:: What the task asks ::
In full and without error, repeat the entries below.

:: The records ::
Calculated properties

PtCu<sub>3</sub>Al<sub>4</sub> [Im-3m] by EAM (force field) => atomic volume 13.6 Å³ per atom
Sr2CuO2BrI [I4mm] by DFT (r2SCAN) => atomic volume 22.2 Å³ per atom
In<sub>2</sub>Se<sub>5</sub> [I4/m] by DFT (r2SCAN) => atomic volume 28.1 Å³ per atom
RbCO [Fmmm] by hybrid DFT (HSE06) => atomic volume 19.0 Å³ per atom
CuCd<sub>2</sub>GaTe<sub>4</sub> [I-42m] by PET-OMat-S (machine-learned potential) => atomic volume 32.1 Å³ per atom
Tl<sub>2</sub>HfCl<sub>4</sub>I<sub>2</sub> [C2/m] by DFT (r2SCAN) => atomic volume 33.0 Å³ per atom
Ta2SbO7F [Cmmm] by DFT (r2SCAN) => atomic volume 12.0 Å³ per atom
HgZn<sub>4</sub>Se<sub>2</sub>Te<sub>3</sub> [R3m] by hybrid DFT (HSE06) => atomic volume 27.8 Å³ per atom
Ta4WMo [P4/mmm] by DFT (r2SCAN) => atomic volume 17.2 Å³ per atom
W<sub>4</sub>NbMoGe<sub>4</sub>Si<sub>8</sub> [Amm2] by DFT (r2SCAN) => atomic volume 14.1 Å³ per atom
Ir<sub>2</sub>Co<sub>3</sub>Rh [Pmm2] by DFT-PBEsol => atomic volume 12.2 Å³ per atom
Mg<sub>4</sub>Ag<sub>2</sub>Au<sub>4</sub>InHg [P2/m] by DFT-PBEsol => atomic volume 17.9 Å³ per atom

:: Expected output ::
Calculated properties

PtCu<sub>3</sub>Al<sub>4</sub> [Im-3m] by EAM (force field) => atomic volume 13.6 Å³ per atom
Sr2CuO2BrI [I4mm] by DFT (r2SCAN) => atomic volume 22.2 Å³ per atom
In<sub>2</sub>Se<sub>5</sub> [I4/m] by DFT (r2SCAN) => atomic volume 28.1 Å³ per atom
RbCO [Fmmm] by hybrid DFT (HSE06) => atomic volume 19.0 Å³ per atom
CuCd<sub>2</sub>GaTe<sub>4</sub> [I-42m] by PET-OMat-S (machine-learned potential) => atomic volume 32.1 Å³ per atom
Tl<sub>2</sub>HfCl<sub>4</sub>I<sub>2</sub> [C2/m] by DFT (r2SCAN) => atomic volume 33.0 Å³ per atom
Ta2SbO7F [Cmmm] by DFT (r2SCAN) => atomic volume 12.0 Å³ per atom
HgZn<sub>4</sub>Se<sub>2</sub>Te<sub>3</sub> [R3m] by hybrid DFT (HSE06) => atomic volume 27.8 Å³ per atom
Ta4WMo [P4/mmm] by DFT (r2SCAN) => atomic volume 17.2 Å³ per atom
W<sub>4</sub>NbMoGe<sub>4</sub>Si<sub>8</sub> [Amm2] by DFT (r2SCAN) => atomic volume 14.1 Å³ per atom
Ir<sub>2</sub>Co<sub>3</sub>Rh [Pmm2] by DFT-PBEsol => atomic volume 12.2 Å³ per atom
Mg<sub>4</sub>Ag<sub>2</sub>Au<sub>4</sub>InHg [P2/m] by DFT-PBEsol => atomic volume 17.9 Å³ per atom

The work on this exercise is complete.